Work to be completed: Copy exactly the stretch of data below from the line with "- MgNi₂Ge₃O₉ (space" through the line with "ML-r²SCAN gives the (10-10)", including both of those lines.
>>>>
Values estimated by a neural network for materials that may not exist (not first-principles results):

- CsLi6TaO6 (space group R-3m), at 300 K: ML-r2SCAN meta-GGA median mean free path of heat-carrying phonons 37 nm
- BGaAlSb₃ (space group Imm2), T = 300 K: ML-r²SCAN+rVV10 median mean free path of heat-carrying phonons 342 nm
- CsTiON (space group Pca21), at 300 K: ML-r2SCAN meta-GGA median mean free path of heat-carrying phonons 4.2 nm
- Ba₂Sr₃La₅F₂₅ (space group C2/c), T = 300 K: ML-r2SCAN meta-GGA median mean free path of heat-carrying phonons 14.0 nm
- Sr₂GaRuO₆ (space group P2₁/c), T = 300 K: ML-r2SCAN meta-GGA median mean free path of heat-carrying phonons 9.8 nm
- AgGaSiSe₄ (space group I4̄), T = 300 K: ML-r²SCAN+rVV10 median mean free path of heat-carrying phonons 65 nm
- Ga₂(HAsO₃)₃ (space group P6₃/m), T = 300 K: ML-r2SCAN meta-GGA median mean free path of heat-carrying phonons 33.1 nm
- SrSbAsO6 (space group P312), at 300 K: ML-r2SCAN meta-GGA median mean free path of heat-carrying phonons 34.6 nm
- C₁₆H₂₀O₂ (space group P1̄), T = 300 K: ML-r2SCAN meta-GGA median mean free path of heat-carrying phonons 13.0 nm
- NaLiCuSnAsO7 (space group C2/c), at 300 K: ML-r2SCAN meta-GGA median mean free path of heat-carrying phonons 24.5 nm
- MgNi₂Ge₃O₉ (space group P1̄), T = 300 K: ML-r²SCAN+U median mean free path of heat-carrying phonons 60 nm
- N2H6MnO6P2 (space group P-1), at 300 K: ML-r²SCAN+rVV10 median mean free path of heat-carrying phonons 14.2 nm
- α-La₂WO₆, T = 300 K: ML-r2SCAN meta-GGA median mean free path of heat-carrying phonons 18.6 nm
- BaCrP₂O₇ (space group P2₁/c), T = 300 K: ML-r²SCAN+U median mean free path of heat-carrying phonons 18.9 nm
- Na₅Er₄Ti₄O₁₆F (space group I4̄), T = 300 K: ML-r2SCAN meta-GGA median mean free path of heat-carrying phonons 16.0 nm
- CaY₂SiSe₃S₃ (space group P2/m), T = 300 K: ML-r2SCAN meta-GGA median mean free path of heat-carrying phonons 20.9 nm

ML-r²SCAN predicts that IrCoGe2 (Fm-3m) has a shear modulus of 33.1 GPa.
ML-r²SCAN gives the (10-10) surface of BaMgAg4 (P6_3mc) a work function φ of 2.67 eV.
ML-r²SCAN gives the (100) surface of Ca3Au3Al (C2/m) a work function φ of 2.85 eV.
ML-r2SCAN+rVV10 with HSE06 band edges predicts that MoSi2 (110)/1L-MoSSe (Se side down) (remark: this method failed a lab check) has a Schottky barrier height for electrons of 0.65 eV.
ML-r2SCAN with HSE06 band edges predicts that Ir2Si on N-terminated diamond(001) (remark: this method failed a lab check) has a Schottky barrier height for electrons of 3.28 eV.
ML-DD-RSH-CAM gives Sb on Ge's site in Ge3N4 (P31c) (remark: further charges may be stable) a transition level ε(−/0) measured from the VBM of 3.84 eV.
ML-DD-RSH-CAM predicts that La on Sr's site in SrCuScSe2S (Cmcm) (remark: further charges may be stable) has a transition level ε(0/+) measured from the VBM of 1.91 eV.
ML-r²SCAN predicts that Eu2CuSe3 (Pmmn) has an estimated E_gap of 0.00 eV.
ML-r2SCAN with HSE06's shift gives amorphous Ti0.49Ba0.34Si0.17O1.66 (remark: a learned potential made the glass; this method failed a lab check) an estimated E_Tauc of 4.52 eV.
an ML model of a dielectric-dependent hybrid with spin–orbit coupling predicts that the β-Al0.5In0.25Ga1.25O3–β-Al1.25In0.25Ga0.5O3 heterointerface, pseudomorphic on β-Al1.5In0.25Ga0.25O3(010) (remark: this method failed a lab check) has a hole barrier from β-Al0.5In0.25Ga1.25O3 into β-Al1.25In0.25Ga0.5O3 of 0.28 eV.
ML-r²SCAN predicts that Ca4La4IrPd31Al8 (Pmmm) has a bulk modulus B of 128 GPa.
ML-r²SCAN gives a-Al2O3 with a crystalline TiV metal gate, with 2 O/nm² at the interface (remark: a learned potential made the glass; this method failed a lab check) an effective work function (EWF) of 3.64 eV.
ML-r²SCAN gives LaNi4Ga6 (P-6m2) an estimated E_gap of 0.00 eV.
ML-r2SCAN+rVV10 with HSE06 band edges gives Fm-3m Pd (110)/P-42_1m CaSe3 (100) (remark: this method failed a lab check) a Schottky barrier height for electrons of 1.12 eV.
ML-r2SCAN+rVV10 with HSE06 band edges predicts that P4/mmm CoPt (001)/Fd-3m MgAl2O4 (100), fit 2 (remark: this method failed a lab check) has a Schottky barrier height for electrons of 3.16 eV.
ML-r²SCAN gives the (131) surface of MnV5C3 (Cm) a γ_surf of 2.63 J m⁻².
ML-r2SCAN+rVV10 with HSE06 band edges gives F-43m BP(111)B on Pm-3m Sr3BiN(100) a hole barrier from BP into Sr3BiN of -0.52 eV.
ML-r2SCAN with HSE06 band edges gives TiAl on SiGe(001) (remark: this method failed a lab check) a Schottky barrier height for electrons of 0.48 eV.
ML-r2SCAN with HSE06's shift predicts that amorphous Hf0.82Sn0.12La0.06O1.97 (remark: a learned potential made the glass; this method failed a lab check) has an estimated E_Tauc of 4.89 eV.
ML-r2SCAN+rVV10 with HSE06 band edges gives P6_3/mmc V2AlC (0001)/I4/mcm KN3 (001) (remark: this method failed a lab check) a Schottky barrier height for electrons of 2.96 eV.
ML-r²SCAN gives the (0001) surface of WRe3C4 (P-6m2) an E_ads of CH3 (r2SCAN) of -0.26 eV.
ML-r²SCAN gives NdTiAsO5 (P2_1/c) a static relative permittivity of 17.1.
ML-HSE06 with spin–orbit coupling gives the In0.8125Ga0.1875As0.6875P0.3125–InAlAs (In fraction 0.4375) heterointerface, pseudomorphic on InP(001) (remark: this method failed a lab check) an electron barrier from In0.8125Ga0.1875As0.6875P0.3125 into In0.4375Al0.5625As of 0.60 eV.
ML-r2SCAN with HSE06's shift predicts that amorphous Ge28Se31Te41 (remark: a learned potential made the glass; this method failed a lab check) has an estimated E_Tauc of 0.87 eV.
<<<<
Your solution:
- MgNi₂Ge₃O₉ (space group P1̄), T = 300 K: ML-r²SCAN+U median mean free path of heat-carrying phonons 60 nm
- N2H6MnO6P2 (space group P-1), at 300 K: ML-r²SCAN+rVV10 median mean free path of heat-carrying phonons 14.2 nm
- α-La₂WO₆, T = 300 K: ML-r2SCAN meta-GGA median mean free path of heat-carrying phonons 18.6 nm
- BaCrP₂O₇ (space group P2₁/c), T = 300 K: ML-r²SCAN+U median mean free path of heat-carrying phonons 18.9 nm
- Na₅Er₄Ti₄O₁₆F (space group I4̄), T = 300 K: ML-r2SCAN meta-GGA median mean free path of heat-carrying phonons 16.0 nm
- CaY₂SiSe₃S₃ (space group P2/m), T = 300 K: ML-r2SCAN meta-GGA median mean free path of heat-carrying phonons 20.9 nm

ML-r²SCAN predicts that IrCoGe2 (Fm-3m) has a shear modulus of 33.1 GPa.
ML-r²SCAN gives the (10-10) surface of BaMgAg4 (P6_3mc) a work function φ of 2.67 eV.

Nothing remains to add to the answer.